> _EXERCISE DIRECTIONS_
Report, as a number alone, how many lines below contain the string "lattice".

Start of SUPPLIED INFORMATION

First-principles data

[r²SCAN] Hf5Bi4 (space group I4/m), (001) surface plane, 5.7 Å thin film: calculated band gap = 0.00 eV
[MACE-MPA-0+D3(BJ) (machine-learned potential)] PtBr2I2 (space group P-1), neutral Br vacancy (site 2 of 2), 30-atom cell, from the pure elements: defect formation energy = 1.36 eV
[LDA] Y2CuGa (space group P4/mmm), (110) surface, 4.9 Å film (remark: doubtful: it includes the strain energy of another functional's geometry): surface energy = 1.22 J/m2
[PET-MAD-S 1.6 (machine-learned potential)] Ba5As3 (space group P63/mcm): energy of formation = -1.26 eV/atom
[HSE] Rh2AgSe4 (space group I41/amd), neutral Rh interstitial, 28-atom cell: density of states within about 0.4 eV of the Fermi level = 0.257 states/eV per atom
[r²SCAN] Hg7Se3Te4 (space group Cm): lattice constant a = 7.854 Å, lattice constant b = 4.535 Å, lattice constant c = 26.01 Å
[r²SCAN+rVV10] Al3PAsSb (space group C222): calculated widest gap near the Fermi level = 1.220 eV, calculated gap between filled and empty levels = 1.220 eV
[r²SCAN] NaYSSe (space group R3m), P substituting for Se, 1 in 7: lattice constant a = 4.036 Å, lattice constant c = 20.45 Å, mean distance from the doped site to its 6 nearest neighbours = 2.893 Å, change in volume per atom = -0.228 %
[HSE] Co5Pt2 (space group C2/m): density of states within about 0.2 eV of the Fermi level = 0.342 states/eV per atom, spin polarisation near the Fermi level = -38.46 %, largest spin moment on one atom = 2.153 μB
[HSE] Cu2FeAlO4 (space group P-3m1), (11-20) surface plane, 7.0 Å thin film (remark: doubtful: it includes the strain energy of another functional's geometry): surface energy = 1.06 J/m2
[TASK] Al8N7P (space group Cm), Si replacing N (site 1 of 7), substituted fraction x = 1/14: net spin moment of the cell = 1 μB, largest spin moment on one atom = 0.198 μB
[r²SCAN+D3(BJ)] MgVI4, neutral I vacancy (next to 1 Mg and 2 V) in a sheet, 36-atom cell: net spin moment of the cell = 19 μB, largest spin moment on one atom = 2.996 μB
[r²SCAN+rVV10] Ti3In (space group Fm-3m), neutral In-on-Ti antisite (next to 4 In and 4 Ti), 32-atom cell, Ti-rich (remark: doubtful: it includes the strain energy of another functional's geometry): defect formation energy = 0.96 eV
[vdW-DF3-opt1] YAl (space group Pm-3m): density of states within about 0.2 eV of the Fermi level = 0.374 states/eV per atom, mean Fermi velocity = 5.416 10⁵ m/s
[TASK] CdHgTe2 (space group Pnma), (100) surface plane, 11.6 Å thin film: ionization energy = 5.35 eV
[HSE] Na2MgZrSe4 (space group P2/m), neutral Mg-site vacancy, 32 atoms per supercell: calculated widest gap near the Fermi level = 1.422 eV, calculated gap between filled and empty levels = 0.000 eV, net spin moment of the cell = 0.000 μB, largest spin moment on one atom = 0.000 μB
[r²SCAN] Y3Ir2NiAl3 (space group P-62m), (10-10) surface plane, 6.0 Å thin film: density of states within about 0.2 eV of the Fermi level = 0.677 states/eV per atom
[r²SCAN] PMCA Cu2ZnSnS4: lattice constant a = 5.404 Å, lattice constant c = 5.424 Å
[optB88-vdW] Ta2Rh (space group I4/mcm), (100) surface plane, 12.5 Å thin film: density of states within about 0.2 eV of the Fermi level = 0.974 states/eV per atom
[r²SCAN] Ca6TaO8 (space group I4/mmm), P substituting for O (6-fold site), 1 in 16: lattice constant a = 6.856 Å, lattice constant c = 9.714 Å, mean distance from the doped site to its 6 nearest neighbours = 2.555 Å, change in volume per atom = 7.096 %
[MS0] Mo3Al2C (space group P4132), P replacing C, substituted fraction x = 1/4: density of states within about 0.4 eV of the Fermi level = 0.636 states/eV per atom
[GGA-PBEsol] W3Mo3Ni2 (space group P4mm): density of states within about 0.4 eV of the Fermi level = 0.850 states/eV per atom
[r²SCAN] V2MoPd (space group P4/mmm), (110) surface plane, 6.5 Å thin film: calculated band gap = 0.00 eV
[HSE] In2Al2PAs3 (space group P3m1), (11-20) surface, 10.3 Å film: calculated band gap = 1.93 eV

End of SUPPLIED INFORMATION

> _OUTPUT FOR THIS EXERCISE_
4